About this task
Look below for the line containing "We ran ML-r²SCAN and PBEsol+U"; from there through the line containing "We ran ML-DFT (r2SCAN) on UOCl₄", both lines included, please set down each line exactly and nothing else.

Records for the exercise
--------------------------------

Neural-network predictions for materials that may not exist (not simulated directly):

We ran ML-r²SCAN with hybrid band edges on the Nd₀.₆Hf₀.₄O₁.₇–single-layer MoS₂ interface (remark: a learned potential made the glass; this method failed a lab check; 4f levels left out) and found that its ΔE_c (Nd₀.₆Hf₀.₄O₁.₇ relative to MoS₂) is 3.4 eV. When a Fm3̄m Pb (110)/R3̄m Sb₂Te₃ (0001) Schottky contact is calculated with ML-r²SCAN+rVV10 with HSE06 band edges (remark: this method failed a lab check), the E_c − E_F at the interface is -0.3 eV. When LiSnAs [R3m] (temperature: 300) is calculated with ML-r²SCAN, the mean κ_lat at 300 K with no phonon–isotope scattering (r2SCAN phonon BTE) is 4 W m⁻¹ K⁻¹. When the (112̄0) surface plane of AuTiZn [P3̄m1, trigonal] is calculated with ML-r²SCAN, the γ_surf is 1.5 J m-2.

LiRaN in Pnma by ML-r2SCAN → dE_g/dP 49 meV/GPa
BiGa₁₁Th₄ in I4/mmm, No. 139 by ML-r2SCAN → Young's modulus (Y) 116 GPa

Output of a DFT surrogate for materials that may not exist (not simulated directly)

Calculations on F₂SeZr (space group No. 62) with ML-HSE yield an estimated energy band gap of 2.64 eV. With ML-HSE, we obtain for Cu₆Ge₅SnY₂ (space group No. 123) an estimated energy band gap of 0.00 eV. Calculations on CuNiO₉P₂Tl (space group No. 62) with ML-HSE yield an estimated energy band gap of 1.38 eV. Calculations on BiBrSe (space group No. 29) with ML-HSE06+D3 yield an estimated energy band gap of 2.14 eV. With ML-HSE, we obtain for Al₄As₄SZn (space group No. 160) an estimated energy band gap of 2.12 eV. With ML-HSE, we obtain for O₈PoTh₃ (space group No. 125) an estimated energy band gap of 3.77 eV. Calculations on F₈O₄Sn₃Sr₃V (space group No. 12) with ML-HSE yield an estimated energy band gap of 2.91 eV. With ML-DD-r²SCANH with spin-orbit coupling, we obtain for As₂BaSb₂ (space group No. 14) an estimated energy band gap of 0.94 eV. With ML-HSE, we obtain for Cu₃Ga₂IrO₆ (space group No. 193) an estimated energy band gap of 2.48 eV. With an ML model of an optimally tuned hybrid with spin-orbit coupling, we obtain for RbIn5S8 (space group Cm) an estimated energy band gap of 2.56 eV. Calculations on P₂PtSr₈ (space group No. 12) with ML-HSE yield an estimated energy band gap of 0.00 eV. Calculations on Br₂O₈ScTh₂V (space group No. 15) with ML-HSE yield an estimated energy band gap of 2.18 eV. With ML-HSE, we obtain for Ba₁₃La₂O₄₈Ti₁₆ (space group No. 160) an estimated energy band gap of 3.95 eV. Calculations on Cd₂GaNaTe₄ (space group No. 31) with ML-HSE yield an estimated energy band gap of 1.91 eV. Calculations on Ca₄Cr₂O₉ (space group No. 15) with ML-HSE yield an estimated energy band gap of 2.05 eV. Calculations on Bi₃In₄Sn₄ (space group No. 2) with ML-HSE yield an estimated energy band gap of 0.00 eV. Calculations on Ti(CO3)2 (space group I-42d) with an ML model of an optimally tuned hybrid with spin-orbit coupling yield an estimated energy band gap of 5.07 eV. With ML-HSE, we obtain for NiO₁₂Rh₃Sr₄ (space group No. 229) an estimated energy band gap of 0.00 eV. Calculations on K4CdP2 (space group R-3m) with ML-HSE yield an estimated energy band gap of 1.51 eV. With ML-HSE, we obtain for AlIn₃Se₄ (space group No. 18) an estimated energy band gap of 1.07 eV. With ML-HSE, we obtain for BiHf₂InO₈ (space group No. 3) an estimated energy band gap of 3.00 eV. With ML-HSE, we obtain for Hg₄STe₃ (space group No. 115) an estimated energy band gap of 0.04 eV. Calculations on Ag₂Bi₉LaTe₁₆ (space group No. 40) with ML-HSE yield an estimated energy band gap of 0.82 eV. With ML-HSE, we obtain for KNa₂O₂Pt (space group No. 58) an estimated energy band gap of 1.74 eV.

--------------------------------

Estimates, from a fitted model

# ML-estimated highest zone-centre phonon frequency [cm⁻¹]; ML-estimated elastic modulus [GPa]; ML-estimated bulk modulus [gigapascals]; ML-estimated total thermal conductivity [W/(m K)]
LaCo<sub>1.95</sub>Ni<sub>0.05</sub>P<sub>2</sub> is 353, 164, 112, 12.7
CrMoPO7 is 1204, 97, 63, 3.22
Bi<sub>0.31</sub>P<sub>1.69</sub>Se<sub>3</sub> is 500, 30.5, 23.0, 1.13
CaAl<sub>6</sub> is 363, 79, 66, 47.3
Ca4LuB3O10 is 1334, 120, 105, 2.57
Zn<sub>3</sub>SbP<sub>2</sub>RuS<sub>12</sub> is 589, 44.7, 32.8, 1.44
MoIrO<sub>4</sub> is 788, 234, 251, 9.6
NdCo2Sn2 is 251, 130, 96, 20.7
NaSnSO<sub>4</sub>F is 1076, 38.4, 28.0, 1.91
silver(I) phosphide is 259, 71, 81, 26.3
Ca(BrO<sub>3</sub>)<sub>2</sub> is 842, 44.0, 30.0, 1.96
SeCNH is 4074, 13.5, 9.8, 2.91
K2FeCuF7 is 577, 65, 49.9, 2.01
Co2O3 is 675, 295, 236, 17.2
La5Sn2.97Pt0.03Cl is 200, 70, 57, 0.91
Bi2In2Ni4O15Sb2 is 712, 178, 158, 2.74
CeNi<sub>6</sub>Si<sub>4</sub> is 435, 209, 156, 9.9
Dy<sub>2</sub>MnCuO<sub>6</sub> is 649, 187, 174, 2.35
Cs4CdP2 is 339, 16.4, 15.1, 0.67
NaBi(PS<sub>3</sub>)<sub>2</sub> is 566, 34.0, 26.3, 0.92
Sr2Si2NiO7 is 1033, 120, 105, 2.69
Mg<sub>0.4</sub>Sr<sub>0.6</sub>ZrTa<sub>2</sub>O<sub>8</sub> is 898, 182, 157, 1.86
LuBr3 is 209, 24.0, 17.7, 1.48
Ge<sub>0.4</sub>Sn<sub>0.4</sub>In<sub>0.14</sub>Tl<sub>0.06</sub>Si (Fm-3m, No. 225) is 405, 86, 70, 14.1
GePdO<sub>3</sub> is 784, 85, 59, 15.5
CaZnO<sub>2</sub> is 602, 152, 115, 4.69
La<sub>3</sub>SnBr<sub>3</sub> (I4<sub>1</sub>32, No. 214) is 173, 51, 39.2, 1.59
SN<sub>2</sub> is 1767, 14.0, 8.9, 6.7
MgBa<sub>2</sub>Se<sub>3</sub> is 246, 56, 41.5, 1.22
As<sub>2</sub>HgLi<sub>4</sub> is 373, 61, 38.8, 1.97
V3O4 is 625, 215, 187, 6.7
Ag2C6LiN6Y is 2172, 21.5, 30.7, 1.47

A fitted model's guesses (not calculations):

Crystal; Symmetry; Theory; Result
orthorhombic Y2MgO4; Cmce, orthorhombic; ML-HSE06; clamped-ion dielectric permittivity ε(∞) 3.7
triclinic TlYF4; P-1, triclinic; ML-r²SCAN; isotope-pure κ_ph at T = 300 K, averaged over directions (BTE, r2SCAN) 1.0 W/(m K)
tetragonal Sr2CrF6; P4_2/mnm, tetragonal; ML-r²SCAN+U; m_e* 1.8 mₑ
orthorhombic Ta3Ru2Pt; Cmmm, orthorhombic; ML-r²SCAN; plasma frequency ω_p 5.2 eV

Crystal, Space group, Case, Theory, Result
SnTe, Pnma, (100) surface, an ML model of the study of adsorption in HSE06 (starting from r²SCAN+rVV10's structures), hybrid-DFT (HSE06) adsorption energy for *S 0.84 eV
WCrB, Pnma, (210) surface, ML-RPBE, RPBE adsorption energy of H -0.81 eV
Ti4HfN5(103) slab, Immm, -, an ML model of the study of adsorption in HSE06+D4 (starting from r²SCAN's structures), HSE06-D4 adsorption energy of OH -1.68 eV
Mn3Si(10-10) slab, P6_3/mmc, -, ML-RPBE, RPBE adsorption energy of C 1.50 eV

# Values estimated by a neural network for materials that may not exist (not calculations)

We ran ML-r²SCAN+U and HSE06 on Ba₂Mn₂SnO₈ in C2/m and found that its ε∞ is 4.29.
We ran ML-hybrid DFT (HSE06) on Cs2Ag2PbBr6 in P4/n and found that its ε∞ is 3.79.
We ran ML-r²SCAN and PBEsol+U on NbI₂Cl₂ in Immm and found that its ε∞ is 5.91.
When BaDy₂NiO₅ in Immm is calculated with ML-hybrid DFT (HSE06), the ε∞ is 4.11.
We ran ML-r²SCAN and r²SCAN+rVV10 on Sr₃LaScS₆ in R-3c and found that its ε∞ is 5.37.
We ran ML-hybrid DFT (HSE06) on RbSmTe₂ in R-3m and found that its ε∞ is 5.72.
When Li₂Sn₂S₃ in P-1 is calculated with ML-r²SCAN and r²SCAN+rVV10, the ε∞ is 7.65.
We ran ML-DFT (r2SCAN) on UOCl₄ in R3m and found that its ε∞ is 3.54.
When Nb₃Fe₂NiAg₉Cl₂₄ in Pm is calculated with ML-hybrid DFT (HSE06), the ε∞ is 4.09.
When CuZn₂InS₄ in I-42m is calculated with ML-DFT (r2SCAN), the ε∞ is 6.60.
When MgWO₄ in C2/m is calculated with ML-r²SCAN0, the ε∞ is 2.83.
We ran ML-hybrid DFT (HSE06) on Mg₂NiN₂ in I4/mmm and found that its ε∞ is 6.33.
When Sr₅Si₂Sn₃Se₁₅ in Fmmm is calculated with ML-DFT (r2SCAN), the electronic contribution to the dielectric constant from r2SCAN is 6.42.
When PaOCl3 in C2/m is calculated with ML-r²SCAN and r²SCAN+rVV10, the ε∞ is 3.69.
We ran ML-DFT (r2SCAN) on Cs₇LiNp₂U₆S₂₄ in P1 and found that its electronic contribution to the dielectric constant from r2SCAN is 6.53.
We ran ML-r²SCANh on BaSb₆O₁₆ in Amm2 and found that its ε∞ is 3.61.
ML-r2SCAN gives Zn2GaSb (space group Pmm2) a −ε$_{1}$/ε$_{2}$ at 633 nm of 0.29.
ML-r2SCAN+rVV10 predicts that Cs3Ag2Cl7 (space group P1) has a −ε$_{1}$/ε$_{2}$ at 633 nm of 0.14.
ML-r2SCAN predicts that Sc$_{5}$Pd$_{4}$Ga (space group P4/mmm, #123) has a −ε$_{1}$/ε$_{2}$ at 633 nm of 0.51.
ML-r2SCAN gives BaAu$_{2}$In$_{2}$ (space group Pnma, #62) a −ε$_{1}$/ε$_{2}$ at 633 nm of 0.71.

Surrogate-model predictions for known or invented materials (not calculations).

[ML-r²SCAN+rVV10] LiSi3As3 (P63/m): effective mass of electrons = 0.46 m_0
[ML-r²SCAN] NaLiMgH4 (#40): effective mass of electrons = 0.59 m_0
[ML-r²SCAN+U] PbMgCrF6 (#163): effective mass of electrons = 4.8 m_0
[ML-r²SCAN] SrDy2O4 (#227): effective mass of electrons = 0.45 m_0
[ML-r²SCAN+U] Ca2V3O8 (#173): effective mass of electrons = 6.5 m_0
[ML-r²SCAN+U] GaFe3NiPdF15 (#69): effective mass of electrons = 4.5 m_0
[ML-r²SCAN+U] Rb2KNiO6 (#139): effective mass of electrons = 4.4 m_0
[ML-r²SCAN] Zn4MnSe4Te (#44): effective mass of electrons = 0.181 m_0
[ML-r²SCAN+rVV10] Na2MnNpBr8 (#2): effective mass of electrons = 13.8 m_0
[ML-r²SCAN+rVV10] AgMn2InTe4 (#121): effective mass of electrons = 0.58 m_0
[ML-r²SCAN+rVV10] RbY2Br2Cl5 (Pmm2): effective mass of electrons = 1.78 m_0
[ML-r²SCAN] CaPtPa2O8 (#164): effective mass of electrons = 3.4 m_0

--------------------------------

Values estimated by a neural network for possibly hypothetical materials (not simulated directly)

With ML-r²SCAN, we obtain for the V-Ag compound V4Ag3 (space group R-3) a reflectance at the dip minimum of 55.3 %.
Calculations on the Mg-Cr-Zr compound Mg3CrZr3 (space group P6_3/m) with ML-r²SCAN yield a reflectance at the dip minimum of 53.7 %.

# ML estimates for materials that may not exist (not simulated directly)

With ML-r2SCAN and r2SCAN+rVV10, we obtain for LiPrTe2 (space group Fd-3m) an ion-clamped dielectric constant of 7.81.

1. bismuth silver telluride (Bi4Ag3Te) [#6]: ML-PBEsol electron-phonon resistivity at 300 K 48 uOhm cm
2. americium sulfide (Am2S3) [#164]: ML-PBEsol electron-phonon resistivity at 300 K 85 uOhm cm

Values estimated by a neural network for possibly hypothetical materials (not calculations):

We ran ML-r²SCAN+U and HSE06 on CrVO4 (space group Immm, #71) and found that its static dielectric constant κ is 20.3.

--------------------------------

Task response
We ran ML-r²SCAN and PBEsol+U on NbI₂Cl₂ in Immm and found that its ε∞ is 5.91.
When BaDy₂NiO₅ in Immm is calculated with ML-hybrid DFT (HSE06), the ε∞ is 4.11.
We ran ML-r²SCAN and r²SCAN+rVV10 on Sr₃LaScS₆ in R-3c and found that its ε∞ is 5.37.
We ran ML-hybrid DFT (HSE06) on RbSmTe₂ in R-3m and found that its ε∞ is 5.72.
When Li₂Sn₂S₃ in P-1 is calculated with ML-r²SCAN and r²SCAN+rVV10, the ε∞ is 7.65.
We ran ML-DFT (r2SCAN) on UOCl₄ in R3m and found that its ε∞ is 3.54.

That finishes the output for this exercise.